*EXERCISE OBJECTIVE*. Only the lines that include "without" should be copied from the data below.

*INPUT*.
Calculated properties

When BaHoFe2O5 (P4/mmm) is calculated with DFT (r2SCAN) (remark: 4f moments left out), the magnetic moment per atom is 0.00 μ_B/atom.
When CaMgP2Se6 (R3) is calculated with r2SCAN+rVV10, the magnetic moment per atom is 0.00 μ_B/atom.
We ran DFT (r2SCAN) on InTaO3 (Fd-3m) and found that its magnetic moment per atom is 0.00 μ_B/atom.
We ran r2SCAN+rVV10 on La5ThIn2 (P4/mmm) and found that its magnetic moment per atom is 0.00 μ_B/atom.
We ran DFT (r2SCAN) on Pb2(BO3)Br (P321) and found that its magnetic moment per atom is 0.00 μ_B/atom.
We ran DFT (r2SCAN) on RbZr2Pd2As3 (P-3m1) and found that its magnetic moment per atom is 0.00 μ_B/atom.
When NiAgSn2 (P-3m1) is calculated with DFT (r2SCAN), the magnetic moment per atom is 0.00 μ_B/atom.
When ZrCl (R-3m) is calculated with r2SCAN+rVV10, the magnetic moment per atom is 0.00 μ_B/atom.
When diberyllium boride (P4/nmm) is calculated with DFT (r2SCAN), the magnetic moment per atom is 0.00 μ_B/atom.
We ran DFT-PBEsol on Ta2BeGe2 (P4/mbm) and found that its magnetic moment per atom is 0.00 μ_B/atom.
When TbRe2SiC (Cmcm) is calculated with DFT (r2SCAN) (remark: 4f moments left out), the magnetic moment per atom is 0.00 μ_B/atom.
We ran r2SCAN+rVV10 on Ba2ZnBr2Cl4 (I4/mmm) and found that its magnetic moment per atom is 0.00 μ_B/atom.
We ran DFT (r2SCAN) on TbMgNi4H4 (Pmn21) (remark: 4f moments left out) and found that its magnetic moment per atom is 0.00 μ_B/atom.
When potassium yttrium carbonate (C2/c) is calculated with DFT (r2SCAN), the magnetic moment per atom is 0.00 μ_B/atom.
We ran DFT (r2SCAN) on CaMg2Pd4 (I4/mmm) and found that its magnetic moment per atom is 0.00 μ_B/atom.
When K2AgSb (Cmcm) is calculated with hybrid DFT (HSE06), the magnetic moment per atom is 0.00 μ_B/atom.
We ran r2SCAN+rVV10 on B1 sodium bromide and found that its magnetic moment per atom is 0.00 μ_B/atom.
We ran DFT (r2SCAN) on RbPt4Ge3 (P4/mmm) and found that its magnetic moment per atom is 0.00 μ_B/atom.
When BHS2 (Cc) is calculated with DFT (r2SCAN), the magnetic moment per atom is 0.00 μ_B/atom.
We ran r2SCAN+rVV10 on RbNaSO4 (Cm) and found that its magnetic moment per atom is 0.00 μ_B/atom.
We ran r2SCAN+rVV10 on Na2LiPO4 (I-4) and found that its magnetic moment per atom is 0.00 μ_B/atom.
We ran hybrid DFT (HSE06) on RbHgGeF6 (P-1) and found that its magnetic moment per atom is 0.00 μ_B/atom.
We ran r2SCAN+rVV10 on Na3AgSn (R3m) and found that its magnetic moment per atom is 0.00 μ_B/atom.
When YGe2OBr3 (P-3m1) is calculated with DFT (r2SCAN), the magnetic moment per atom is 0.00 μ_B/atom.
We ran DFT (r2SCAN) on Ba(BH4)Br (R3m) and found that its magnetic moment per atom is 0.00 μ_B/atom.
We ran rev-vdW-DF2 on lead tellurite (P21/m) and found that its magnetic moment per atom is 0.00 μ_B/atom.
We ran DFT (r2SCAN) on LiZr2S4 (P2/m) and found that its magnetic moment per atom is 0.00 μ_B/atom.
We ran DFT (r2SCAN) on Ta4NiH5 (I-4m2) and found that its magnetic moment per atom is 0.00 μ_B/atom.
We ran DFT (r2SCAN) on ReTc2C (P-6m2) and found that its magnetic moment per atom is 0.00 μ_B/atom.
When SbNS2Cl6 (Immm) is calculated with r2SCAN+rVV10, the magnetic moment per atom is 0.00 μ_B/atom.
We ran r2SCAN+rVV10 on RbLiTlAsO4 (Cmc21) and found that its magnetic moment per atom is 0.00 μ_B/atom.
When CsCl-type LaMg is calculated with r2SCAN+rVV10, the magnetic moment per atom is 0.00 μ_B/atom.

DFT results

r²SCAN+rVV10 gives a Sn adatom on Mo(110) a minimum adatom–Mo distance in the ground-state adsorption geometry of 2.73 Å, a height above the topmost atom of the clean surface at the most stable adsorption site of 2.18 Å, a Bader charge q in the most favorable site of -0.14 e and an adatom local spin magnetic moment, magnitude, by Hirshfeld analysis at the energetically most favourable site of 0.00 μB.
DFT results

## Nb3W4Mo4 (C2/m, #12)
r²SCAN+D3(BJ) results
near-Fermi-level density of states (DOS, window half-width ≈ 0.4 eV): 0.456 states/eV per atom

Computed values

Task: estimate the DFT-r2SCAN result for monoclinic La$_4$Ni$_5$Cu$_2$ (P2/m, No. 10).
Answer: DOS(E$_F$) 0.47 per eV per atom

compound, space group, functional, remark, highest-frequency Γ mode without LO–TO splitting [cm^-1]
CsCdAs3O6, R3, MACE-MPA-0+D3(BJ) (machine-learned potential), without LO-TO splitting, 784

Task: estimate the DFT-HSE06 result for Al4V2Hf (No. 139).
Answer: computed band gap E_g 0.00 eV

Q: What does DFT-HSE06 give for Mg2BeZn3Te6 (P3m1)?
A: The computed band gap E_g is 2.46 eV.

Task: estimate the WC result for Nb4Ta3 (No. 139) (biaxially strained by -0.8% in the (001) plane).
Answer: computed band gap E_g 0.00 eV

Q: What does DFT-r2SCAN give for BiSnNb6 (No. 200)?
A: The computed band gap E_g is 0.00 eV.

Q: What does DFT-HSE06 give for Ba2As (No. 139) ((100) biaxial strain, ε_∥ = +3%, ε_⊥ = 0)?
A: The computed band gap E_g is 0.00 eV.

Task: estimate the DFT-HSE06 result for MgCN2 (R-3m) (+2% biaxial strain in the (0001) plane, other dimensions held).
Answer: computed band gap E_g 5.17 eV

Task: estimate the optB88-vdW result for ordered Ta1.25Nb0.75Se (No. 107).
Answer: computed band gap E_g 0.00 eV

Q: What does HSE12 give for Ag3Sb (No. 59)?
A: The computed band gap E_g is 0.00 eV.
In the lab, Ag3Sb (phase not stated) shows a band gap of 0 eV (metallic, no gap).

Q: What does DFT (LDA) give for GaV2C (No. 160)?
A: The computed band gap E_g is 0.00 eV.

Q: What does DFT-HSE06 give for InCu2BSe4 (No. 82)?
A: The computed band gap E_g is 1.73 eV.

Q: What does DFT-HSE06 give for InZnRh2 (No. 123) (biaxially strained by -2% in the (110) plane)?
A: The computed band gap E_g is 0.00 eV.

Task: estimate the DFT-HSE06 result for BSiAsN4 (No. 146) (keeping the BSiPN4 lattice).
Answer: computed band gap E_g 5.93 eV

Simulation summary

Al<sub>2</sub>GaB<sub>3</sub>N<sub>3</sub>P<sub>3</sub> (P31m)
functional: r2SCAN
remark: doubtful: it includes the strain energy of another functional's geometry
energy of mixing from AlBNP and GaBNP in the P3m1 structure: -1.065 meV/atom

## Au2ZnGa2 [P-3m1]
hybrid DFT (HSE06) results
computed E_gap: 0.0 eV

## monoclinic Ca2Al3InO8 [Pm, monoclinic]
hybrid DFT (HSE06) results
computed E_gap: 5.2 eV

## orthorhombic BaMgO2 [Cmcm, orthorhombic]
DFT (r2SCAN) results
computed E_gap: 3.7 eV

## PdO2 [P-3m1], on the lattice of NiO2
LDA (VWN) results
computed E_gap: 1.1 eV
Calculated properties

## Mg4TeSeCl4 (space group C2/m)
rev-vdW-DF2 results
computed band gap: 1.74 eV

## FeSc2Si2 (space group C2/m), (010)-oriented surface, d_slab = 3.9 Å
MACE-MPA-0 (machine-learned potential) results
surface energy: 1.78 J/m²

## CuNi4Pt5 (space group P4/mmm)
r²SCAN results
volume: 13.2 Å³ per atom

## NiPdSr2As4 (space group Pm), cadmium-for-palladium substitution (CdPd), 1 out of 4
GGA-PBEsol results
remark: doubtful: the average over energy may be far from the value at the Fermi level itself, and can even change the other way
density of states within about 0.4 eV of the Fermi level: 0.411 states/eV per atom

## TaO (space group Pm-3m)
WC results
density of states within about 0.4 eV of the Fermi level: 0.332 states/eV per atom

## Pt3CuNi4Co2 (space group C2)
GGA-PBEsol results
density of states within about 0.4 eV of the Fermi level: 1.254 states/eV per atom
spin polarisation near the Fermi level: -47.41 %
largest spin moment on one atom: 1.817 μB
energy of mixing from CoNi2Cu2 and CoNi2Pt2 in the Imm2 structure: -10.31 meV/atom

## Pd3Ni (space group P63/mmc), (0001) surface, 4.4 Å film
GGA-PBEsol results
density of states within about 0.2 eV of the Fermi level: 1.689 states/eV per atom
spin polarisation near the Fermi level: -68.35 %
largest spin moment on one atom: 1.046 μB

## Y3InO (space group P63/mmc)
r2SCAN+D3(BJ)-ATM results
density of states within about 0.4 eV of the Fermi level: 0.799 states/eV per atom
DFT results

* BaHf2F10 (space group #15): r²SCAN mean Bader atomic volume of barium 24.5 Å^3, mean Bader atomic volume of hafnium 9.6 Å^3, mean Bader atomic volume of fluorine 15.1 Å^3
* C16H10N4O4 (space group #2): r2SCAN+rVV10 C–H nearest-neighbor distance 1.08 angstrom, C–N nearest-neighbor distance 1.15 angstrom, C–O nearest-neighbor distance 1.21 angstrom, C–C nearest-neighbor distance 1.38 angstrom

*TASK OUTPUT*.
compound, space group, functional, remark, highest-frequency Γ mode without LO–TO splitting [cm^-1]
CsCdAs3O6, R3, MACE-MPA-0+D3(BJ) (machine-learned potential), without LO-TO splitting, 784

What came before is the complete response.